- PROBLEM REQUIREMENTS
After repeating the line containing "180° polarization domain", stop; until then, repeat each line of the listing below exactly, starting with the first.

· · · · · · ·

DFT results

With rigid-ion Morse (force field), we obtain for ordered Ba0.75Sr0.25O [Cmmm] a volume per atom of 20 Å³/atom.
Calculations on HfMnRuRh [F-43m] with PBEsol+SOC yield a near-Fermi-level density of states (DOS, window half-width ≈ 0.2 eV) of 0.726 states/eV per atom, a maximum local spin moment of 3.579 μ_B and a maximum absolute site-resolved orbital moment m_orb of 0.031 μ_B.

Simulation summary

Crystal, System, Functional, Remark, Result
180° polarization domain wall on (11-20) in wurtzite-structure Zn0.917Ca0.083O, "a-plane (armchair) inversion domain boundary, one random occupation of 240 lattice sites", r²SCAN+rVV10, -, a-axis lattice constant of the single-domain state 3.268 angstrom; unit-cell edge c of a single domain 5.219 angstrom
isolated neutral Al–V diatomic system, "lowest-lying state found, measured from the free-atom dissociation limit", scalar-relativistic PBE0, not checked against measurements, interaction energy at a separation of 1 Å 67.29 eV; interaction energy at a separation of 1.1 Å 42.51 eV; interaction energy at a separation of 1.2 Å 27.37 eV; interaction energy at a separation of 1.3 Å 17.98 eV; interaction energy at a separation of 1.4 Å 12.00 eV; interaction energy at a separation of 1.5 Å 7.981 eV
isolated neutral Ar–K diatomic system, "lowest state identified, atoms colliding head-on, vs. initial relative kinetic energy", scalar-relativistic ωB97M-V, not checked against measurements, minimum approach distance at an energy of 1000 eV 0.4623 angstrom; minimum approach distance at an energy of 3000 eV 0.2988 angstrom
gaseous Mo(NtBu)2Cl, name: bis(tert-butylimido)chloromolybdenum, r²SCAN-D4//ωB97X-D3(BJ), not checked against measurements, vertical IE 7.64 eV; first adiabatic ionization energy 7.16 eV; VEA 1.25 eV; EA_ad 1.44 eV; E(neutral) − E(anion) at the anion's equilibrium geometry 1.44 eV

DFT results

- triclinic Al12NiCo in P-1, no. 2: MACE-MPA-0 (machine-learned potential) ΔEf -0.2 eV/atom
Al2PSb (P-4m2), +2% uniaxial strain along [100] | PBEsol on HSE06 bands + spin-orbit coupling | electron mobility at 300 K (along the stress) 1039 cm²/(V s)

Computed values

PET-OMAD-S (machine-learned potential) predicts that CuZn₂Si (space group Pmm2) has a cell volume per atom of 13.4 Å^3/atom.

crystal, symmetry, case, method, result
tetragonal ordered AlP₀.₄As₀.₆, "I4̄m2, tetragonal", at 6 gigapascals, DFT (PBEsol), "lowest ω_opt(Γ) (< 0 if imaginary) 69.58 cm⁻¹; relative permittivity εr (electronic contribution, averaged over directions) 8.814; mean long-wavelength refractive index 2.969"
orthorhombic In3 Ni3 Rh3 Sc1 Y2, "Imm2, orthorhombic", "biaxially strained by +1% in the (010) plane, cell otherwise fixed", PET-OMAD-S (machine-learned potential), lowest ω_opt(Γ) (< 0 if imaginary) 56.11 cm⁻¹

In2Se5S [P1], ε = +2% along [001], all other strain components zero | r²SCAN+D3(BJ) | calculated energy band gap 0.9 eV
ZnSnF6 [R-3] | TASK | calculated energy band gap 6.0 eV
SrCuIn3 [I4mm] | hybrid DFT (HSE06) | calculated energy band gap 0.0 eV
LiZnSeCl [R3m] | DD-PBE0 | calculated energy band gap 3.7 eV
RhAs [P6_3/mmc], fixed RhSb cell | DFT (PBEsol) | calculated energy band gap 0.0 eV; vs experiment: unstrained RhAs (B31, Pnma): band gap 0 eV (a metal, no gap)
TiZn [P4/nmm] | HISS | calculated energy band gap 0.0 eV
Mo5Pt [Cmmm], fixed V5Pt cell | hybrid DFT (HSE06) | calculated energy band gap 0.0 eV
ZrPt2S2Te4 [P3m1] | hybrid DFT (HSE06) | calculated energy band gap 0.0 eV
Zr5SiN8 [R-3m] | hybrid DFT (HSE06) | calculated energy band gap 1.8 eV
ScAl3O6 [P-6m2] | DFT (LDA) | calculated energy band gap 2.6 eV
Zn2SiGeSe6 [R3], -0.75% axial strain in the [0001] direction | DD-r²SCANH | calculated energy band gap 1.1 eV
h-BN [P6_3/mmc], input structure in space group P63/mmc | DD-r²SCANH | calculated energy band gap 6.5 eV; vs experiment: band gap 6.4 eV (hexagonal, approximate)
TiWGe [P4/nmm] | DFT (r2SCAN) | calculated energy band gap 0.0 eV
NdHI2 [P6_3/mmc] | HSE06+D3(BJ) (remark: doubtful: the cells may be in different spin or electronic states, so their differences needn't come from the stated change) | calculated energy band gap 2.9 eV
MgPbF6 [R-3] | DD-RSH-CAM | calculated energy band gap 9.3 eV
CaCu2Al [P63/mmc], on the lattice of BaCu2Al | hybrid DFT (HSE06) | calculated energy band gap 0.0 eV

- excess Si atom in non-crystalline Ti₄₇N₃₃O₂₀, geometry-optimized from the largest cavities, site average: DFT (r2SCAN) (remark: not checked against measurements; a learned potential made the glass) solution energy referenced to bulk Si 1.15 eV
- a-SiO₂, one H2O molecule, lowest-energy site in one cell, centered 2.82 Å from the nearest atom of the pristine glass, shortest contact H–O 2.39 Å: r²SCAN on r²SCAN+rVV10 geometries (remark: not checked against measurements; a learned potential made the glass) gas insertion energy E_ins (w.r.t. the free gas, negative for binding) -0.35 eV
- a-GeS₂, one He atom, lowest-energy site in one cell, centered 3.29 Å from the nearest atom of the pristine glass, shortest contact He–S 3.29 Å: r²SCAN on r²SCAN+rVV10 geometries (remark: not checked against measurements; a learned potential made the glass) gas insertion energy E_ins (w.r.t. the free gas, negative for binding) 0.01 eV
- Ta2N (P-31m), interstitial Mo: RPBE on r²SCAN geometries (remark: not checked against measurements; a lower, disordered structure isn't counted; it pushes an atom of N off its site) solution energy of Mo relative to bulk Mo 8.08 eV
- an extra Cu atom in amorphous TeO2, charge +1, Fermi level at mid-gap, mean over cells' lowest sites: PBEsol on r²SCAN geometries (remark: not checked against measurements; a learned potential made the glass) solution energy referenced to bulk Cu 0.40 eV, solution energy relative to a free Cu atom -3.67 eV
- Ru atom inserted into amorphous SiOCN containing 11% H, q = +1 e, Fermi level in mid-gap, arithmetic mean over the global-minimum sites of the cells: r²SCAN+rVV10 on r²SCAN geometries (remark: not checked against measurements; the glass is a bond-switching model) solution energy referenced to bulk Ru 4.12 eV, solution energy relative to a free Ru atom -2.55 eV
- an extra W atom in amorphous Pd78Cu6Si16, relaxed from the largest voids, mean over sites: PBEsol on r²SCAN geometries (remark: not checked against measurements; a learned potential made the glass) solution energy referenced to bulk W 0.88 eV, solution energy at the saddle point of the lowest-barrier hop, relative to bulk W 1.86 eV
- Ti2AlN (P63/mmc), Co on Al's site: DFT (r2SCAN) (remark: not checked against measurements) solution energy of Co relative to bulk Co and bulk Al 1.24 eV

· · · · · · ·

- EXERCISE RESPONSE
DFT results

With rigid-ion Morse (force field), we obtain for ordered Ba0.75Sr0.25O [Cmmm] a volume per atom of 20 Å³/atom.
Calculations on HfMnRuRh [F-43m] with PBEsol+SOC yield a near-Fermi-level density of states (DOS, window half-width ≈ 0.2 eV) of 0.726 states/eV per atom, a maximum local spin moment of 3.579 μ_B and a maximum absolute site-resolved orbital moment m_orb of 0.031 μ_B.

Simulation summary

Crystal, System, Functional, Remark, Result
180° polarization domain wall on (11-20) in wurtzite-structure Zn0.917Ca0.083O, "a-plane (armchair) inversion domain boundary, one random occupation of 240 lattice sites", r²SCAN+rVV10, -, a-axis lattice constant of the single-domain state 3.268 angstrom; unit-cell edge c of a single domain 5.219 angstrom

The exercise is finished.